● What the exercise asks
After locating "ligand redistribution MoOCl₄(g)" in the listing below, copy that line and each one after it exactly, ending with the line that has "formation of Pt(SiH₂Cl)(CH₃)₂Cl".

-- Recorded information follows --

Simulation summary

DFT (PBEsol) gives MnGa2Se4 (I-4) a magnetic moment per atom of 0.71 μ_B/atom.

crystal, case, theory, remark, result
gas-phase ligand exchange Ir(acac)(CO)2 + SiH3N(CH3)2 → Ir(N(CH3)2)(CO)2 + SiH3OC(CH3)(CHC(CH3)(O)), acac: acetylacetonate, PBE0-D3(BJ)//ωB97X-D3(BJ), not checked against measurements; a far lower saddle may exist, enthalpy of the singlet transition state for step 2 of 2 relative to the separated reactants at 298 K 77.0 kJ/mol
gas-phase reaction Al(CH3CH(CH3)O)(CH3)2 + SiH(OSiH3)3 → Al(Si(OSiH3)3)(CH3)2 + CH3CH(CH3)OH, second reactant: a molecular model of a hydride; surface modeled: silica, r2SCAN-D4//ωB97X-D3(BJ), "not checked against measurements; another of the model's groups binds in the highest saddle, which may lie too low", enthalpy of the singlet transition state for step 1 of 2 relative to the separated reactants at 298 K 62.7 kJ/mol
ligand redistribution TaF₅(g) + Al(CH₃)₃(g) → Ta(CH₃)F₄(g) + Al(CH₃)₂F(g), -, r2SCAN-D4//ωB97X-D3(BJ), not checked against measurements, enthalpy of the singlet transition state for step 2 of 2 relative to the separated reactants at 298 K -75.6 kJ/mol
gas-phase ligand exchange Ru(EtCp)(dmpd) + AlH3 → RuH(EtCp) + AlH2(dmpd), "dmpd: 2,4-dimethylpentadienyl", ωB97M-V//ωB97X-D3(BJ), not checked against measurements; one step's saddle wasn't found in DFT, enthalpy of the singlet transition state for step 1 of 2 relative to the separated reactants at 298 K 14.3 kJ/mol
formation of PtH(SiH₃)Cl₂(CO) from PtCl₂(CO) and SiH₄ by gas-phase oxidative addition, -, PW6B95-D3(BJ)//ωB97X-D3(BJ), "the same calculation in ωB97M-V missed its lab check on activation energies; part of the path wasn't followed, so the barrier may be higher", enthalpy of the singlet transition state for step 2 of 2 relative to the separated reactants at 298 K -90.4 kJ/mol
ligand redistribution WOCl₄(g) + AlH(CH₃)₂(g) → WH(O)Cl₃(g) + Al(CH₃)₂Cl(g), -, r2SCAN-D4//ωB97X-D3(BJ), not checked against measurements; one step's saddle wasn't found in DFT, enthalpy of the singlet transition state for step 2 of 2 relative to the separated reactants at 298 K -95.5 kJ/mol
gas-phase reaction Si(CH3)2(N(CH3)2)2 + Si(NH2)4 → Si(CH3)2(NH2)(N(CH3)2) + Si(NH2)3(N(CH3)2), second reactant: a molecular model of an amino group; surface modeled: silicon nitride, PW6B95-D3(BJ)//ωB97X-D3(BJ), not checked against measurements; one step's saddle wasn't found in DFT, enthalpy of the singlet transition state for step 1 of 2 relative to the separated reactants at 298 K 107.3 kJ/mol
the gas-phase ligand exchange Ru(EtCp)(dmpd) + AlH3 → RuH(dmpd) + AlH2(EtCp), "dmpd: 2,4-dimethylpentadienyl", r2SCAN-D4//ωB97X-D3(BJ), not checked against measurements; one step's saddle wasn't found in DFT, enthalpy of the singlet transition state for step 1 of 2 relative to the separated reactants at 298 K 27.6 kJ/mol
the gas-phase oxidative addition RhCl(CO) + HI → RhHClI(CO), -, ωB97M-V//ωB97X-D3(BJ), "this method missed its lab check on activation energies; part of the path wasn't followed, so the barrier may be higher", "transition-state enthalpy at 298 K (relative to the separated reactants, triplet path) -13.2 kJ/mol"
the gas-phase oxidative addition IrCl(CO)2 + H2 → IrH2Cl(CO)2, -, r2SCAN-D4//ωB97X-D3(BJ), the same calculation in ωB97M-V missed its lab check on activation energies, enthalpy of the singlet transition state for step 2 of 2 relative to the separated reactants at 298 K -21.1 kJ/mol
gas-phase ligand exchange Ni(CH2CHCH2)Cp + AlCl3 → Ni(CH2CHCH2)Cl + AlCpCl2, -, ωB97M-V//ωB97X-D3(BJ), not checked against measurements, enthalpy of the singlet transition state for step 1 of 2 relative to the separated reactants at 298 K -36.2 kJ/mol
gas-phase reaction SiCl(CH3)3 + Si(NH2)4 → Si(CH3)3(NH2) + SiCl(NH2)3, second reactant: a molecular model of an amino group; surface modeled: silicon nitride, PBE0-D3(BJ)//ωB97X-D3(BJ), not checked against measurements, enthalpy of the singlet transition state for step 2 of 2 relative to the separated reactants at 298 K 65.1 kJ/mol
gas-phase ligand exchange Ru(EtCp)2 + AlH3 → RuH(EtCp) + AlH2(EtCp), -, ωB97M-V//ωB97X-D3(BJ), not checked against measurements, enthalpy of the singlet transition state for step 1 of 2 relative to the separated reactants at 298 K 66.4 kJ/mol
ligand redistribution MoOCl₄(g) + Al(CH₃)₃(g) → MoO(CH₃)Cl₃(g) + Al(CH₃)₂Cl(g), -, ωB97M-V//ωB97X-D3(BJ), not checked against measurements, enthalpy of the singlet transition state for step 2 of 2 relative to the separated reactants at 298 K -42.9 kJ/mol
formation of Pt(SiH₂Cl)(CH₃)₂Cl from Pt(CH₃)₂ and SiH₂Cl₂ by gas-phase oxidative addition, -, CCSD(T)//ωB97X-D3(BJ), "the same calculation in ωB97M-V missed its lab check on activation energies; its basis overbinds saddles with such heavy atoms, so the barrier is probably too low", enthalpy of the singlet transition state for step 2 of 2 relative to the separated reactants at 298 K -54.0 kJ/mol
ligand redistribution RhCl(CO)₂(g) + Si₂H₆(g) → RhH(CO)₂(g) + SiH₃SiH₂Cl(g), -, CCSD(T)//ωB97X-D3(BJ), "not checked against measurements; one step's saddle wasn't found in DFT; its basis overbinds saddles with such heavy atoms, so the barrier is probably too low", enthalpy of the singlet transition state for step 2 of 2 relative to the separated reactants at 298 K -56.4 kJ/mol
O-transfer channel of the gas-phase PtCl₂(CO) + N₂O reaction leading to PtOCl₂(CO) + N₂, -, ωB97M-V//ωB97X-D3(BJ), this method missed its lab check on activation energies; strong spin-orbit coupling is left out, "ΔHTS (T = 298 K, triplet, step 1/2, rel. to separated reactants) 198.7 kJ/mol"
the gas-phase ligand exchange Ir(acac)(CO)2 + Zn(C2H5)2 → Ir(C2H5)(CO)2 + Zn(C2H5)(acac), acac: acetylacetonate, r2SCAN-D4//ωB97X-D3(BJ), "not checked against measurements; DFT didn't confirm the whole path; the saddle lies below the separated products; part of the path wasn't followed, so the barrier may be higher", enthalpy of activation at 298 K measured from the separated reactants along the singlet path 12.7 kJ/mol
ligand redistribution Rh(CH₂CHCH₂)₃(g) + AlH₃(g) → RhH(CH₂CHCH₂)₂(g) + AlH₂(CH₂CHCH₂)(g), -, r2SCAN-D4//ωB97X-D3(BJ), not checked against measurements; one step's saddle wasn't found in DFT, enthalpy of the singlet transition state for step 1 of 2 relative to the separated reactants at 298 K -23.7 kJ/mol
the gas-phase reaction MoO2Br2 + Si(OSiH3)3 → MoO2Br + SiBr(OSiH3)3, "second reactant: a molecular model of an E′ centre, which is a threefold Si with an unpaired electron; surface modeled: silica", PW6B95-D3(BJ)//ωB97X-D3(BJ), "not checked against measurements; part of the path wasn't followed, so the barrier may be higher", "transition-state enthalpy at 298 K (relative to the separated reactants, doublet path) -31.7 kJ/mol"
ligand redistribution TiBr₄(g) + Zn(C₂H₅)₂(g) → Ti(C₂H₅)Br₃(g) + Zn(C₂H₅)Br(g), -, r2SCAN-D4//ωB97X-D3(BJ), "not checked against measurements; part of the path wasn't followed, so the barrier may be higher", enthalpy of activation at 298 K measured from the separated reactants along the singlet path 5.7 kJ/mol
the gas-phase ligand exchange RuCp2 + AlCl3 → RuCpCl + AlCpCl2, -, r2SCAN-D4//ωB97X-D3(BJ), not checked against measurements, enthalpy of the singlet transition state for step 1 of 2 relative to the separated reactants at 298 K 50.6 kJ/mol
the gas-phase oxidative addition Ru(CH2CHCHCH2)(CO)2 + SiH2Cl2 → RuH(CH2CHCHCH2)(SiHCl2)(CO)2, -, PBE0-D3(BJ)//ωB97X-D3(BJ), the same calculation in ωB97M-V missed its lab check on activation energies; a far lower saddle may exist, enthalpy of the singlet transition state for step 2 of 2 relative to the separated reactants at 298 K 15.8 kJ/mol
the gas-phase protolysis PtCl2(CO)2 + CH3CH(CH3)OH → Pt(CH3CH(CH3)O)Cl(CO)2 + HCl, -, PW6B95-D3(BJ)//ωB97X-D3(BJ), the same calculation in ωB97M-V missed its lab check on activation energies, enthalpy of the singlet transition state for step 2 of 2 relative to the separated reactants at 298 K 76.3 kJ/mol
homogeneous gas reaction RhCl(CO)₂ + SiCl₃ → Rh(CO)₂ + SiCl₄ (abstraction route), -, r2SCAN-D4//ωB97X-D3(BJ), "the same calculation in ωB97M-V missed its lab check on activation energies; the saddle lies below the separated products; part of the path wasn't followed, so the barrier may be higher", "transition-state enthalpy at 298 K (relative to the separated reactants, doublet path) -90.0 kJ/mol"
the gas-phase ligand exchange BF3 + BCl3 → BClF2 + BCl2F, -, ωB97M-V//ωB97X-D3(BJ), not checked against measurements, enthalpy of the singlet transition state for step 1 of 2 relative to the separated reactants at 298 K 53.6 kJ/mol
gas-phase oxidative-addition reaction [Rh(acac)(CO)] + CH₄ → [RhH(acac)(CH₃)(CO)], acac: acetylacetonate, PW6B95-D3(BJ)//ωB97X-D3(BJ), the same calculation in ωB97M-V missed its lab check on activation energies, enthalpy of the singlet transition state for step 2 of 2 relative to the separated reactants at 298 K -11.3 kJ/mol
formation of Co(SiH₃)₂(CO)₂(NO) from Co(CO)₂(NO) and Si₂H₆ by gas-phase oxidative addition, -, ωB97M-V//ωB97X-D3(BJ), this method missed its lab check on activation energies; spin-contaminated, enthalpy of the singlet transition state for step 2 of 2 relative to the separated reactants at 298 K -3.8 kJ/mol
the gas-phase ligand exchange MoF6 + AlI3 → MoF5I + AlFI2, -, r2SCAN-D4//ωB97X-D3(BJ) (ωB97X-V for some structures), not checked against measurements, enthalpy of the singlet transition state for step 1 of 2 relative to the separated reactants at 298 K -21.5 kJ/mol
the gas-phase ligand exchange MoBr4 + AlH3 → MoHBr3 + AlH2Br, -, ωB97M-V//ωB97X-D3(BJ), "not checked against measurements; the saddle lies below the separated products; part of the path wasn't followed, so the barrier may be higher", "transition-state enthalpy at 298 K (relative to the separated reactants, triplet path) -65.4 kJ/mol"
gas-phase reaction HfCpCl3 + SiH3OSiOSiH3 → Hf(SiCl(OSiH3)2)CpCl2, "second reactant: a molecular model of a twofold Si, which is a silylene; surface modeled: silica", PW6B95-D3(BJ)//ωB97X-D3(BJ), "not checked against measurements; another of the model's groups binds in the highest saddle, which may lie too low", enthalpy of the singlet transition state for step 1 of 2 relative to the separated reactants at 298 K -48.7 kJ/mol
gas-phase reaction RhCl(PF₃)₂ + N₂H₄ → Rh(NH₂NH)(PF₃)₂ + HCl, -, ωB97M-V//ωB97X-D3(BJ), this method missed its lab check on activation energies, enthalpy of the singlet transition state for step 1 of 2 relative to the separated reactants at 298 K -51.6 kJ/mol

-- Recorded information concluded --

● Response to the task
ligand redistribution MoOCl₄(g) + Al(CH₃)₃(g) → MoO(CH₃)Cl₃(g) + Al(CH₃)₂Cl(g), -, ωB97M-V//ωB97X-D3(BJ), not checked against measurements, enthalpy of the singlet transition state for step 2 of 2 relative to the separated reactants at 298 K -42.9 kJ/mol
formation of Pt(SiH₂Cl)(CH₃)₂Cl from Pt(CH₃)₂ and SiH₂Cl₂ by gas-phase oxidative addition, -, CCSD(T)//ωB97X-D3(BJ), "the same calculation in ωB97M-V missed its lab check on activation energies; its basis overbinds saddles with such heavy atoms, so the barrier is probably too low", enthalpy of the singlet transition state for step 2 of 2 relative to the separated reactants at 298 K -54.0 kJ/mol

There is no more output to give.